INSTRUCTIONS FOR THE TASK:
Count the lines of the listing below where "shot" shows up, and please answer with that number only.

DATA TO PROCESS:
┄┄┄┄┄┄
Calculated properties

According to one-shot HSE06 on r2SCAN+rVV10 orbitals and geometries, a free-standing (0001) film of 6 cation layers cut from layered hexagonal (P63/mmc) GaN (indexed on a 3.3 × 3.3 × 4.7 Å cell, bare) (remark: not checked against measurements) has a surface formation energy (mean of both faces) of 0.32 J/m^2, a formation energy E_f with respect to bulk wurtzite (P63mc) of 557.8 meV per cation and an energy of the crystal that it was cut from relative to the bulk wurtzite (P63mc) phase of 494.8 meV per cation.
According to r2SCAN+rVV10//rev-vdW-DF2, tetragonal CuAl₂ (310) (I4/mcm) (outer planes as cut: Cu2/Al/Al/Al at depths of 0.0/0.3/0.4/1.6 Å, axes: 6.0 × 6.0 × 4.9 Å) (remark: not checked against measurements; in this method the crystal is unstable against its neighbouring phases) has a surface formation energy (at mid-range chemical potentials) of 1.78 J/m^2.
According to r2SCAN+rVV10, an unsupported (1̄11) nanosheet comprising 3 cationic layers of m-HfO₂ (P21/c) (with 4 adsorbed H₂O per face in a 44 Å² surface unit cell) (remark: this method missed its lab check) has a surface formation energy (mean of both faces, relative to the crystal and free H2O at 0 K) of -0.40 J/m^2 and a mean H₂O uptake energy per molecule, relative to the adsorbate-free film (negative if downhill) of -1.291 eV.
According to one-shot HSE06 on r2SCAN+rVV10 orbitals and geometries, a substrate-free film of 9 cation planes cut parallel to (110) from a halite-type MgO crystal (Fm-3m) (nothing adsorbed on either face) (remark: not checked against measurements) has a surface formation energy (mean of both faces) of 2.41 J/m^2 and an energy relative to the bulk rock salt (Fm-3m) phase of 414.6 meV per cation.
According to r2SCAN on r2SCAN+rVV10 geometries, a free-standing (110) slab of polar orthorhombic (Pca21) ZrO₂ with 8 cation layers (polar axis: c, adsorbed H₂O: 4 per face, cell area: 37 Å²) (remark: the same calculation in r2SCAN+rVV10 missed its lab check) has a surface formation energy (mean of both faces, relative to the crystal and free H2O at 0 K) of -0.66 J/m^2 and a mean H₂O uptake energy per molecule, relative to the adsorbate-free film (negative if downhill) of -1.341 eV.
At the r2SCAN on r2SCAN+rVV10 geometries level, a free-standing (100) film of 6 cation layers cut from antipolar orthorhombic (Pbca) Hf0.5Zr0.5O2 (indexed on a 10.0 × 5.2 × 5.1 Å cell, Hf and Zr in alternate planes, with 2 H2O taken up on each face per 27 Å² cell) (remark: the same calculation in r2SCAN+rVV10 missed its lab check) shows a surface formation energy (mean of both faces, relative to the crystal and free H2O at 0 K) of -0.14 J/m^2 and a mean H₂O uptake energy per molecule, relative to the adsorbate-free film (negative if downhill) of -1.758 eV.
According to r2SCAN on r2SCAN+rVV10 geometries, a freestanding rutile-type TiO₂ (P42/mnm) nanosheet with (110) faces and a thickness of 4 cation layers (2×1 slab, coverage of 1 NH₃ per 38 Å² on each face) (remark: not checked against measurements) has a surface formation energy (mean of both faces, relative to the crystal and free NH3 at 0 K) of 0.16 J/m^2 and a mean NH₃ uptake energy per molecule, relative to the adsorbate-free film (negative if downhill) of -1.042 eV.
At the RPBE//rev-vdW-DF2 level, cubic Mo₃Si (210) (Pm3̄n) (outer planes as cut: Mo/Si/Mo/Mo4Si at depths of 0.0/0.5/1.1/1.6 Å) (remark: not checked against measurements) shows a surface formation energy (at mid-range chemical potentials) of 2.47 J/m^2.
At the rev-vdW-DF2 level, tetragonal NbAl₃ (101) (I4/mmm) (outer planes as cut: Al/Al/Al/Nb at depths of 0.0/0.9/1.8/2.6 Å, axes: 3.8 × 3.8 × 8.6 Å) (remark: not checked against measurements) shows a surface formation energy (at mid-range chemical potentials) of 1.93 J/m^2, a surface formation energy (Al-poor limit) of 2.27 J/m^2 and a surface formation energy (Al-rich limit) of 1.60 J/m^2.
According to r2SCAN on r2SCAN+rVV10 geometries, a substrate-free film of 3 cation planes cut parallel to (110) from a halite-type AlN crystal (Fm-3m) (nothing adsorbed on either face) (remark: not checked against measurements; unsure, as the film's gap is nearly or fully closed in r2SCAN+rVV10) has a surface formation energy (mean of both faces) of 3.89 J/m^2, a formation energy E_f with respect to bulk wurtzite (P63mc) of 2188.8 meV per cation and an abs. face-to-face vacuum-level offset of 0.00 eV.
According to PBEsol, the (3-1-20) surface of Ru (P63/mmc) (unreconstructed, terrace ending in a close pair of planes, vicinal to (10-10), second lowest-energy edge termination in PBEsol, whose least coordinated atom is Ru with 5 neighbours) (remark: not checked against measurements) has a surface formation energy of 3.85 J/m^2.
According to PBEsol on r2SCAN+rVV10 geometries, an unsupported orthorhombic GeO₂(001) film (α-PbO₂ type, Pbcn, 10 cation layers) (Miller indices referred to a 4.3 × 5.3 × 4.8 Å cell, clean surface) (remark: not checked against measurements) has a surface formation energy (mean of both faces) of 1.41 J/m^2, an energy difference ΔE relative to the bulk tetragonal rutile (P42/mnm) phase of 299.8 meV per cation, a bulk energy of the corresponding polymorph with respect to rutile (P42/mnm) of 98.0 meV per cation and an abs. face-to-face vacuum-level offset of 0.00 eV.
At the LDA on r2SCAN+rVV10 geometries level, a free-standing (110)-cut slab of CaF₂-type CeO₂ (Fm-3m) containing 8 cation planes (nothing adsorbed on either face) (remark: not checked against measurements) shows a surface formation energy (mean of both faces) of 1.34 J/m^2, an energy relative to the bulk cubic (fluorite, Fm-3m) phase of 435.8 meV per cation and an abs. face-to-face vacuum-level offset of 0.00 eV.
At the LDA on r2SCAN+rVV10 geometries level, a (100)-oriented freestanding β-Ga₂O₃ (C2/m) film 6 cation layers thick (indexed on a 12.2 × 3.0 × 5.8 Å cell, 2×1 cell, with 1 × (3 O replaced by 2 N) on each face per 35 Å² cell) (remark: not checked against measurements) shows a surface formation energy (mean of both faces, relative to the crystal and free NH3 and H2O at 0 K) of 2.77 J/m^2, an energy relative to the bulk β (C2/m) phase and free NH3 and H2O at 0 K of 508.8 meV per cation, a ΔE per 3 O → 2 N substitution (vs. bare film, NH₃ in, H₂O out, negative if favorable) of 4.397 eV and an abs. face-to-face vacuum-level offset of 0.00 eV.
According to RPBE//rev-vdW-DF2, orthorhombic ZrSi₂ (110) (Cmcm) (outer planes as cut: Zr/Si/Si/Si at depths of 0.0/0.5/1.2/1.6 Å, axes: 3.7 × 14.8 × 3.7 Å) (remark: not checked against measurements) has a surface formation energy of 1.63 J/m^2.
At the optB88-vdW//rev-vdW-DF2 level, the (111) surface of Ni2Si (Pnma) (outer planes as cut: Si/Ni2/Si/Si at depths of 0.0/0.2/0.4/0.6 Å, axes: 5.0 × 3.7 × 7.0 Å) (remark: not checked against measurements) shows a surface formation energy (at mid-range chemical potentials) of 2.11 J/m^2.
┄┄┄┄┄┄
YOUR SOLUTION:
2